What you will do: Copy the lines exactly. Begin at the first line of the data and stop after the line with "LaBiTiAlO6 [R3] |".
Segment Start: Records for processing
First-principles data

isoferroplatinum (FePt3) | TPSS (remark: not the ground state) | net moment 1.09 μB per atom [lab value: FePt3 (disordered, Fm-3m): saturation moment per atom = 1 μB (disordered by plastic deformation, 24.9 at.% Fe)]
LaBiTiAlO6 [R3] | HSE06 hybrid DFT | net moment 0.10 μB per atom
1T-vanadium diselenide | HSE06 hybrid DFT | net moment 0.34 μB per atom
nickel metasilicate [R-3], -1.5% [0001] uniaxial strain | PBEsol+U | net moment 0.40 μB per atom
ErFe2Si2 [I4/mmm], +1% biaxial strain in the (001) plane | WC | net moment 0.62 μB per atom
PtNO2F6 [Cmmm], at p = 1.5 GPa | r2SCAN meta-GGA | net moment 0.10 μB per atom
Co3Rh [Pm-3m], cell parameters taken from Ir3Rh | LDA (VWN) | net moment 1.62 μB per atom
vanadium ditelluride [P-6m2], -1% biaxial strain parallel to (0001) | optB88-vdW+U | net moment 0.44 μB per atom
NbCo5 [Cmmm] | HSE12s (remark: doubtful: the cell isn't fully relaxed) | net moment 1.58 μB per atom
Mn2As [P4/nmm], on the lattice of Mn2Sb | MS-B86bl | net moment 2.59 μB per atom
NiSnO2 [P6_3/mmc] | GGA-PBEsol (remark: not the ground state) | net moment 0.28 μB per atom
nickel phosphorus triselenide [C2/m], +3.6% biaxial strain parallel to (001) | HSE06 hybrid DFT (remark: not the ground state) | net moment 0.40 μB per atom
alpha-oxygen, at p = 1.5 GPa | r2SCAN meta-GGA | net moment 1.00 μB per atom
NaScMnCl6 [P312] | r2SCAN+rVV10 | net moment 0.56 μB per atom
Fe3As2 [P-3m1] | HSE06 hybrid DFT (remark: doubtful: the cell isn't fully relaxed) | net moment 2.03 μB per atom
ZnFeP2O7 [P1] | HISS | net moment 0.36 μB per atom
compound, space group, method, result
CuNiO4V, P-1, r2SCAN+U, theoretical density 3.99 g/cm3; energy relative to competing phases 42 meV atom⁻¹
As2CdN2Th2Zn, R3m, r2SCAN+rVV10, shear modulus of elasticity 47 GPa; modulus of elasticity 121 GPa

Simulation summary

crystal	space group	functional	remark	formation energy from the elements [eV per atom]	expt.
SrCs2Cl4	I4/mmm	PBEsol+D3	-	-2.6	-
Al9Sc2Zr	P-3m1	revTPSS	-	-0.5	-
In2CO	R-3m	BEEF-vdW	-	0.0	-
SnGeSe4	P-42c	PET-OMat-S (machine-learned potential)	-	-0.3	-
HgNa2SiSe4	I-42m	PBEsol+D3(BJ)	-	-0.6	-
Au5Hf	P-62m	revTPSS	-	-0.3	-
Sc3HF2Br3I3	Cm	vdW-DF2	-	-2.1	-
K2PtCl6-type HfRb2Cl6	-	HSE06	-	-2.1	-
Ge3Pb3C2	R3m	BEEF-vdW	-	0.6	-
AlIn5As6	R3	MS-B86bl	doubtful: it includes the strain energy of another functional's geometry	-0.3	-
Mg3BeS3Se	R3m	PBEsol	-	-1.2	-
InTaF6	Fm-3m	PBEsol	-	-2.9	-
ordered Mg0.2Zn0.8S0.2Se0.8	R3m	vdW-DF2	-	-0.9	-
TiZnF6	P-1	r2SCAN	doubtful: it includes the strain energy of another functional's geometry	-3.3	-
NbTa5C3	Cm	mBEEF	-	-0.6	-
Sn2Pt2La	I4/mmm	r2SCAN	-	-0.9	-
Au2MgSiSe4	Pmn21	LDA	doubtful: it includes the strain energy of another functional's geometry	-0.4	-
FeB-type HfSi	-	r2SCAN	-	-0.9	formation enthalpy = -34 kcal/mol (298 K, listed as formation energy)
CuYOTe	P4/nmm	vdW-DF2	-	-2.0	-
Rh2HfSc	Fm-3m	RPA@r2SCAN	-	-0.9	-
Al2LaBaGe2	P-3m1	WC	doubtful: it includes the strain energy of another functional's geometry	-0.6	-
CaAgI2Br	C2	PBEsol+D3(BJ)	-	-1.5	-
Bi2AsSeS	C2/m	LDA	-	-0.2	-
Ga2In2NP2As	Pmm2	optB88-vdW	doubtful: it includes the strain energy of another functional's geometry	-0.2	-
CaZnSn	F-43m	WC	-	-0.5	-
InLuCsF7	Amm2	SOGGA	-	-3.2	-
ZnPt2Rh	P4/mmm	optB88-vdW	-	-0.3	-
ordered WS1.5Se0.5	Imm2	mBEEF	doubtful: it includes the strain energy of another functional's geometry	-0.5	-
Cd7S4Te2Se	Imm2	HSE06	-	-0.7	-
YHf2Rh3	P4/mmm	LDA	-	-0.9	-
ordered ScIn0.5Ga0.5O3	P-3m1	MACE-MPA-0+D3(BJ) (machine-learned potential)	-	-2.7	-
LaLiTe2	R-3m	rSCAN	doubtful: it includes the strain energy of another functional's geometry	-1.6	-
Segment End: Records for processing
Completed task:
First-principles data

isoferroplatinum (FePt3) | TPSS (remark: not the ground state) | net moment 1.09 μB per atom [lab value: FePt3 (disordered, Fm-3m): saturation moment per atom = 1 μB (disordered by plastic deformation, 24.9 at.% Fe)]
LaBiTiAlO6 [R3] | HSE06 hybrid DFT | net moment 0.10 μB per atom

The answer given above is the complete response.